Your goal =>
Write out, word for word, the line that contains "Ga2AsBi (P3m1), +1%" and each line after it down to the last line of the data below. Include nothing more.

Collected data
* * * *
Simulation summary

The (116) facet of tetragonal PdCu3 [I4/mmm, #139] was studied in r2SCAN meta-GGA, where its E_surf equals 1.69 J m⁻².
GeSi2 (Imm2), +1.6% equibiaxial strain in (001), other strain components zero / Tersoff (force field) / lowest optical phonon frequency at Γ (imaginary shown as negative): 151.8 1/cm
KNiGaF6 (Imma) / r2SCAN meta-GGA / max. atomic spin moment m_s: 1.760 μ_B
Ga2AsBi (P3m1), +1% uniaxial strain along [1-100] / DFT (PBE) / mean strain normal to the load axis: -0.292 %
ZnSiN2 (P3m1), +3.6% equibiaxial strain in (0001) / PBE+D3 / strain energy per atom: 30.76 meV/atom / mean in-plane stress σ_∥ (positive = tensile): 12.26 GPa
* * * *
Output =>
Ga2AsBi (P3m1), +1% uniaxial strain along [1-100] / DFT (PBE) / mean strain normal to the load axis: -0.292 %
ZnSiN2 (P3m1), +3.6% equibiaxial strain in (0001) / PBE+D3 / strain energy per atom: 30.76 meV/atom / mean in-plane stress σ_∥ (positive = tensile): 12.26 GPa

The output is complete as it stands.